* **Exercise brief**: Every line of the records below should be restated exactly.

Saved entries:

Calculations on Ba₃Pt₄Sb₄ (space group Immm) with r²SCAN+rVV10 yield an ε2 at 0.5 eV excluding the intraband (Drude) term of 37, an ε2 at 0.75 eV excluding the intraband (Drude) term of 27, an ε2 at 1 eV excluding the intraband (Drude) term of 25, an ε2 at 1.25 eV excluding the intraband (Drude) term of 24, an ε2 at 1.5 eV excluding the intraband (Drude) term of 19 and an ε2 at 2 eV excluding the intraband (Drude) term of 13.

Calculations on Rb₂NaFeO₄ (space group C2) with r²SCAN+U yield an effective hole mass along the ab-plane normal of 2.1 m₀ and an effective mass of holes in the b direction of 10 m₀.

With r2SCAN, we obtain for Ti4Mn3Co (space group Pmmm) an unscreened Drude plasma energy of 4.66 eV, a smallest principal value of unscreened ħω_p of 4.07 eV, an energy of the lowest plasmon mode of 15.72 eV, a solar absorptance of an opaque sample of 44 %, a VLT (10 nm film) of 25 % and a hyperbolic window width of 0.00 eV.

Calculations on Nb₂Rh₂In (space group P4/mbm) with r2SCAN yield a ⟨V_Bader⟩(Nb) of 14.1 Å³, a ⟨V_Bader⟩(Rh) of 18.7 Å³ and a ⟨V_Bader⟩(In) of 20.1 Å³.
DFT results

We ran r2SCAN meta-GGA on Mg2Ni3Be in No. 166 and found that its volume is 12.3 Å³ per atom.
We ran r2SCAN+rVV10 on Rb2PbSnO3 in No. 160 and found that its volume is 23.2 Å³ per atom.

* **Exercise result**:
Calculations on Ba₃Pt₄Sb₄ (space group Immm) with r²SCAN+rVV10 yield an ε2 at 0.5 eV excluding the intraband (Drude) term of 37, an ε2 at 0.75 eV excluding the intraband (Drude) term of 27, an ε2 at 1 eV excluding the intraband (Drude) term of 25, an ε2 at 1.25 eV excluding the intraband (Drude) term of 24, an ε2 at 1.5 eV excluding the intraband (Drude) term of 19 and an ε2 at 2 eV excluding the intraband (Drude) term of 13.

Calculations on Rb₂NaFeO₄ (space group C2) with r²SCAN+U yield an effective hole mass along the ab-plane normal of 2.1 m₀ and an effective mass of holes in the b direction of 10 m₀.

With r2SCAN, we obtain for Ti4Mn3Co (space group Pmmm) an unscreened Drude plasma energy of 4.66 eV, a smallest principal value of unscreened ħω_p of 4.07 eV, an energy of the lowest plasmon mode of 15.72 eV, a solar absorptance of an opaque sample of 44 %, a VLT (10 nm film) of 25 % and a hyperbolic window width of 0.00 eV.

Calculations on Nb₂Rh₂In (space group P4/mbm) with r2SCAN yield a ⟨V_Bader⟩(Nb) of 14.1 Å³, a ⟨V_Bader⟩(Rh) of 18.7 Å³ and a ⟨V_Bader⟩(In) of 20.1 Å³.
DFT results

We ran r2SCAN meta-GGA on Mg2Ni3Be in No. 166 and found that its volume is 12.3 Å³ per atom.
We ran r2SCAN+rVV10 on Rb2PbSnO3 in No. 160 and found that its volume is 23.2 Å³ per atom.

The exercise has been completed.